» **What you should do**: From the entries below, copy exactly the lines from the one that contains "amorphous In-Ga-Zn-O (In:Ga:Zn = 2:1:2)" through the one that contains "amorphous In-Ga oxide (In:Ga = 2:1)", both included, and only those.

» **Dataset**:
Formula & Case & Functional & Remark & Result \\
\hline
InGaZnO$_4$ quenched into the amorphous state at 3 K ps⁻¹ & In atom (bonded to 5 O and 1 H; to 6 O without the defect; 2.03 Å from the defect) at an O vacancy holding one H (charge +1; as H on metal; the missing O was bonded to 1 In and 2 Ga; nearest metals Ga at 1.5 Å, Ga at 2.0 Å, In at 2.5 Å, In at 3.2 Å and Ga at 3.6 Å) & HSE06 on r2SCAN geometries & such values missed their lab check, which had only other elements; a learned potential made the glass; includes a lasting rearrangement of the glass & quadrupole coupling constant C_Q of ¹¹⁵In -235 MHz \\
amorphous In-Ga-Zn-O (In:Ga:Zn = 10:1:1) & In atom (bonded to 6 O; 3.89 Å from the defect) at an O vacancy holding two H (charge 0; as two H on metals; the missing O was bonded to 3 In; nearest metals In at 1.7 Å, In at 2.3 Å, In at 2.3 Å, In at 3.1 Å and In at 3.6 Å) & HSE06 on r2SCAN geometries & such values missed their lab check, which had only other elements; a learned potential made the glass & quadrupole coupling constant C_Q of ¹¹⁵In 212 MHz \\
amorphous In-Ga-Zn oxide (In:Ga:Zn = 3:1:2) & In atom (bonded to 6 O; 2.62 Å from the defect) at interstitial H (charge -1; as H on metal; nearest metals Zn at 1.7 Å, Ga at 1.8 Å, In at 2.6 Å, Ga at 3.2 Å and Zn at 3.2 Å) & HSE06 on r2SCAN geometries & such values missed their lab check, which had only other elements; a learned potential made the glass; usually not the lowest form at this charge & quadrupole coupling constant C_Q of ¹¹⁵In -204 MHz \\
In$_2$O$_3$ in the amorphous state & In atom (bonded to 6 O at 2.10 to 2.36 Å), defect-free, quenched sample 2 & r2SCAN & such values missed their lab check, which had only other elements; a learned potential made the glass & quadrupole coupling constant C_Q of ¹¹⁵In -156 MHz; asymmetry η$_Q$ of the quadrupole coupling tensor 0.49 \\
amorphous In-Ga-Zn-O (In:Ga:Zn = 4:2:3) & In atom (bonded to 6 O; 3.92 Å from the defect) at an O vacancy holding one H (charge +1; as H on metal; the missing O was bonded to 1 In, 1 Ga and 1 Zn; nearest metals Ga at 1.8 Å, In at 2.1 Å, Zn at 2.4 Å, In at 3.2 Å and Zn at 3.3 Å) & r2SCAN & such values missed their lab check, which had only other elements; a learned potential made the glass & quadrupole coupling constant C_Q of ¹¹⁵In 188 MHz; asymmetry η$_Q$ of the quadrupole coupling tensor 0.78 \\
amorphous ternary oxide containing indium and gallium in a mole ratio of 3 to 1 & In atom (bonded to 6 O; 3.85 Å from the defect) at an O vacancy holding one H (charge +1; as H on metal; the missing O was bonded to 2 In and 2 Ga; nearest metals Ga at 2.0 Å, In at 2.1 Å, Ga at 2.3 Å, In at 2.7 Å and Ga at 3.3 Å) & LAK on r2SCAN geometries & such values missed their lab check, which had only other elements; a learned potential made the glass & quadrupole coupling constant C_Q of ¹¹⁵In -125 MHz \\
amorphous ternary oxide containing indium and gallium in a mole ratio of 1 to 1 & In atom (bonded to 6 O at 2.10 to 2.27 Å), defect-free, quenched sample 1 & HSE06 on r2SCAN geometries & such values missed their lab check, which had only other elements; a learned potential made the glass & quadrupole coupling constant C_Q of ¹¹⁵In 193 MHz \\
amorphous In-Ga-Zn-O (In:Ga:Zn = 2:1:1) & In atom (with a share of the trapped electrons; neighbours O at 2.16, 2.21, 2.22 and 2.34 Å; nearest metal In at 2.83 Å; 3.59 Å from the defect) at interstitial H (charge -1; as a hydroxyl; nearest metals Zn at 2.3 Å, In at 2.6 Å, In at 2.7 Å, In at 3.0 Å and In at 3.0 Å) & r2SCAN & such values missed their lab check, which had only other elements; a learned potential made the glass; it may ionize in a larger cell; metals trap two of the electrons, and in HSE06 such forms are almost never as stable as charge +1 & quadrupole coupling constant C_Q of ¹¹⁵In -212 MHz; asymmetry η$_Q$ of the quadrupole coupling tensor 0.57 \\
amorphous In-Ga-Zn oxide (In:Ga:Zn = 5:1:3) & In atom (bonded to 6 O; 2.69 Å from the defect) (the higher in coupling of 2 such) at interstitial H (charge +1; as a hydroxyl; nearest metals Zn at 2.2 Å, Ga at 2.5 Å, In at 2.7 Å, In at 2.7 Å and In at 2.7 Å) & LAK on r2SCAN geometries & such values missed their lab check, which had only other elements; a learned potential made the glass; the structure isn't a minimum in HSE06 & quadrupole coupling constant C_Q of ¹¹⁵In 225 MHz \\
amorphous In-Ga-Zn-O (In:Ga:Zn = 2:2:1) & In atom (bonded to 6 O; 3.34 Å from the defect) at interstitial H (charge -1; as a hydroxyl; nearest metals Zn at 2.5 Å, In at 2.7 Å, In at 2.8 Å, Ga at 2.9 Å and Zn at 2.9 Å) & HSE06 on r2SCAN geometries & such values missed their lab check, which had only other elements; a learned potential made the glass; it may ionize in a larger cell; metals trap two of the electrons, and in HSE06 such forms are almost never as stable as charge +1; includes a lasting rearrangement of the glass & quadrupole coupling constant C_Q of ¹¹⁵In 154 MHz \\
amorphous In-Ga-Zn-O (In:Ga:Zn = 2:1:2) & In atom (bonded to 6 O; 3.71 Å from the defect) at an O vacancy holding one H (charge +1; as H on metal; the missing O was bonded to 2 In and 2 Zn; nearest metals In at 2.1 Å, In at 2.3 Å, Zn at 2.5 Å, Zn at 3.1 Å and In at 3.7 Å) & r2SCAN & such values missed their lab check, which had only other elements; a learned potential made the glass & quadrupole coupling constant C_Q of ¹¹⁵In -354 MHz; asymmetry η$_Q$ of the quadrupole coupling tensor 0.73 \\
amorphous In-Zn oxide (In:Zn = 1:1) & In atom (bonded to 6 O; 3.83 Å from the defect) at interstitial H (charge +1; as a hydroxyl; nearest metals Zn at 2.4 Å, In at 2.5 Å, Zn at 2.6 Å, In at 2.7 Å and Zn at 2.7 Å) & LAK on r2SCAN geometries & such values missed their lab check, which had only other elements; a learned potential made the glass; includes a lasting rearrangement of the glass; the sign means little, as η is near 1 & quadrupole coupling constant C_Q of ¹¹⁵In 187 MHz \\
amorphous In-Ga oxide (In:Ga = 2:1) & In atom (bonded to 6 O at 2.05 to 2.45 Å), defect-free, quenched sample 2 & r2SCAN & such values missed their lab check, which had only other elements; a learned potential made the glass & quadrupole coupling constant C_Q of ¹¹⁵In 328 MHz; asymmetry η$_Q$ of the quadrupole coupling tensor 0.42 \\
amorphous ternary oxide containing indium and zinc in a mole ratio of 5 to 1 & In atom (bonded to 6 O; 3.21 Å from the defect) at interstitial H (charge -1; as H on metal; nearest metals In at 1.9 Å, In at 2.3 Å, Zn at 2.6 Å, Zn at 2.9 Å and In at 3.2 Å) & r2SCAN & such values missed their lab check, which had only other elements; a learned potential made the glass; usually not the lowest form at this charge & quadrupole coupling constant C_Q of ¹¹⁵In -299 MHz; asymmetry η$_Q$ of the quadrupole coupling tensor 0.14 \\
amorphous ternary oxide containing indium and zinc in a mole ratio of 2 to 1 & In atom (bonded to 6 O; 3.62 Å from the defect) at an O vacancy holding one H (charge +1; as H on metal; the missing O was bonded to 4 In; nearest metals In at 2.1 Å, In at 2.2 Å, In at 2.6 Å, In at 3.0 Å and In at 3.5 Å) & HSE06 on r2SCAN geometries & such values missed their lab check, which had only other elements; a learned potential made the glass; the sign means little, as η is near 1 & quadrupole coupling constant C_Q of ¹¹⁵In -59 MHz \\
amorphous In-Ga oxide (In:Ga = 1:5) & In atom (bonded to 5 O; 3.99 Å from the defect) at an O vacancy (charge +2; the missing O was bonded to 4 Ga; nearest metals Ga at 2.2 Å, Ga at 2.2 Å, Ga at 2.5 Å, Ga at 2.7 Å and Ga at 3.5 Å) & r2SCAN & such values missed their lab check, which had only other elements; a learned potential made the glass & quadrupole coupling constant C_Q of ¹¹⁵In 394 MHz; asymmetry η$_Q$ of the quadrupole coupling tensor 0.70 \\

» **Task result**:
amorphous In-Ga-Zn-O (In:Ga:Zn = 2:1:2) & In atom (bonded to 6 O; 3.71 Å from the defect) at an O vacancy holding one H (charge +1; as H on metal; the missing O was bonded to 2 In and 2 Zn; nearest metals In at 2.1 Å, In at 2.3 Å, Zn at 2.5 Å, Zn at 3.1 Å and In at 3.7 Å) & r2SCAN & such values missed their lab check, which had only other elements; a learned potential made the glass & quadrupole coupling constant C_Q of ¹¹⁵In -354 MHz; asymmetry η$_Q$ of the quadrupole coupling tensor 0.73 \\
amorphous In-Zn oxide (In:Zn = 1:1) & In atom (bonded to 6 O; 3.83 Å from the defect) at interstitial H (charge +1; as a hydroxyl; nearest metals Zn at 2.4 Å, In at 2.5 Å, Zn at 2.6 Å, In at 2.7 Å and Zn at 2.7 Å) & LAK on r2SCAN geometries & such values missed their lab check, which had only other elements; a learned potential made the glass; includes a lasting rearrangement of the glass; the sign means little, as η is near 1 & quadrupole coupling constant C_Q of ¹¹⁵In 187 MHz \\
amorphous In-Ga oxide (In:Ga = 2:1) & In atom (bonded to 6 O at 2.05 to 2.45 Å), defect-free, quenched sample 2 & r2SCAN & such values missed their lab check, which had only other elements; a learned potential made the glass & quadrupole coupling constant C_Q of ¹¹⁵In 328 MHz; asymmetry η$_Q$ of the quadrupole coupling tensor 0.42 \\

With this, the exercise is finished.